Your assignment ->
Find the word "mass" in the data. Return every line where it appears.

═══ Input data ═══

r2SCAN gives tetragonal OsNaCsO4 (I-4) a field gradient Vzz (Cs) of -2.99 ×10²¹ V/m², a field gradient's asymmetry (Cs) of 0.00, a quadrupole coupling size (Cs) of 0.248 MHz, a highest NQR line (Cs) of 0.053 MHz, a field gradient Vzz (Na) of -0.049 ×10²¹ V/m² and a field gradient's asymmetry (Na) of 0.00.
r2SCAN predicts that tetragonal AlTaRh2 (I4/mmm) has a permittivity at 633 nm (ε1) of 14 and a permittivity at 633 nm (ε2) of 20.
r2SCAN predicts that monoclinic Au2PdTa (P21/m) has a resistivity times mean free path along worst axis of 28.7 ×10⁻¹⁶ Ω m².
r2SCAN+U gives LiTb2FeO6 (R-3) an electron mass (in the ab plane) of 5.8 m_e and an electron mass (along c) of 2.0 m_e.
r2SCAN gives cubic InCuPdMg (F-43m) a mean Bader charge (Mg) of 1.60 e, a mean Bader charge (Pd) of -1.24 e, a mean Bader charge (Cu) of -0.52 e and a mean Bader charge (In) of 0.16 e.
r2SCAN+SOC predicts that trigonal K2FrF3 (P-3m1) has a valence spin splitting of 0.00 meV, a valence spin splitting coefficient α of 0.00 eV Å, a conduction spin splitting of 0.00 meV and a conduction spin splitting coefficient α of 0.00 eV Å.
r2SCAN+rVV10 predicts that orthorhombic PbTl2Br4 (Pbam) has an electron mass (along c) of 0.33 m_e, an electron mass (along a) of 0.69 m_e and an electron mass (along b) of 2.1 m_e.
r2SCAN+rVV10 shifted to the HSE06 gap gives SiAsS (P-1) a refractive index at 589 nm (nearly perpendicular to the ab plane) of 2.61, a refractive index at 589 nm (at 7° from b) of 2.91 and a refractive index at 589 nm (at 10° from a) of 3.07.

═══

Solved problem ->
r2SCAN+U gives LiTb2FeO6 (R-3) an electron mass (in the ab plane) of 5.8 m_e and an electron mass (along c) of 2.0 m_e.
r2SCAN+rVV10 predicts that orthorhombic PbTl2Br4 (Pbam) has an electron mass (along c) of 0.33 m_e, an electron mass (along a) of 0.69 m_e and an electron mass (along b) of 2.1 m_e.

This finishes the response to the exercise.